=== PROBLEM REQUIREMENTS ===
Would you set down every entry again, exactly as written?

=== SUPPLIED MATERIAL ===
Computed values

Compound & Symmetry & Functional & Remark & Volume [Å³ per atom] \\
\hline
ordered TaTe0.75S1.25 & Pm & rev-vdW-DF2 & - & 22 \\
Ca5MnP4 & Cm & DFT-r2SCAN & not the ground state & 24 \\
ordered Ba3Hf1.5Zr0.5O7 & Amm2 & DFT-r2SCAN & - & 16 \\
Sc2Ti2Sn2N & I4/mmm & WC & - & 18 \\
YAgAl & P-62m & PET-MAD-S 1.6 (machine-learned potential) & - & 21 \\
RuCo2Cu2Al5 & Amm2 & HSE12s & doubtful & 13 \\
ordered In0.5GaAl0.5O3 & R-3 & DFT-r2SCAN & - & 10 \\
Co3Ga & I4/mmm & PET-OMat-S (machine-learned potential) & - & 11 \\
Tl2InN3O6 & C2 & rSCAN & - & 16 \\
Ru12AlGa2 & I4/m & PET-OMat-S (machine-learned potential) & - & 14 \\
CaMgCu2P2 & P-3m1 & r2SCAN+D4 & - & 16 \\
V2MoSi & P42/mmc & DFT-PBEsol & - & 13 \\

=== COMPLETED EXERCISE ===
Computed values

Compound & Symmetry & Functional & Remark & Volume [Å³ per atom] \\
\hline
ordered TaTe0.75S1.25 & Pm & rev-vdW-DF2 & - & 22 \\
Ca5MnP4 & Cm & DFT-r2SCAN & not the ground state & 24 \\
ordered Ba3Hf1.5Zr0.5O7 & Amm2 & DFT-r2SCAN & - & 16 \\
Sc2Ti2Sn2N & I4/mmm & WC & - & 18 \\
YAgAl & P-62m & PET-MAD-S 1.6 (machine-learned potential) & - & 21 \\
RuCo2Cu2Al5 & Amm2 & HSE12s & doubtful & 13 \\
ordered In0.5GaAl0.5O3 & R-3 & DFT-r2SCAN & - & 10 \\
Co3Ga & I4/mmm & PET-OMat-S (machine-learned potential) & - & 11 \\
Tl2InN3O6 & C2 & rSCAN & - & 16 \\
Ru12AlGa2 & I4/m & PET-OMat-S (machine-learned potential) & - & 14 \\
CaMgCu2P2 & P-3m1 & r2SCAN+D4 & - & 16 \\
V2MoSi & P42/mmc & DFT-PBEsol & - & 13 \\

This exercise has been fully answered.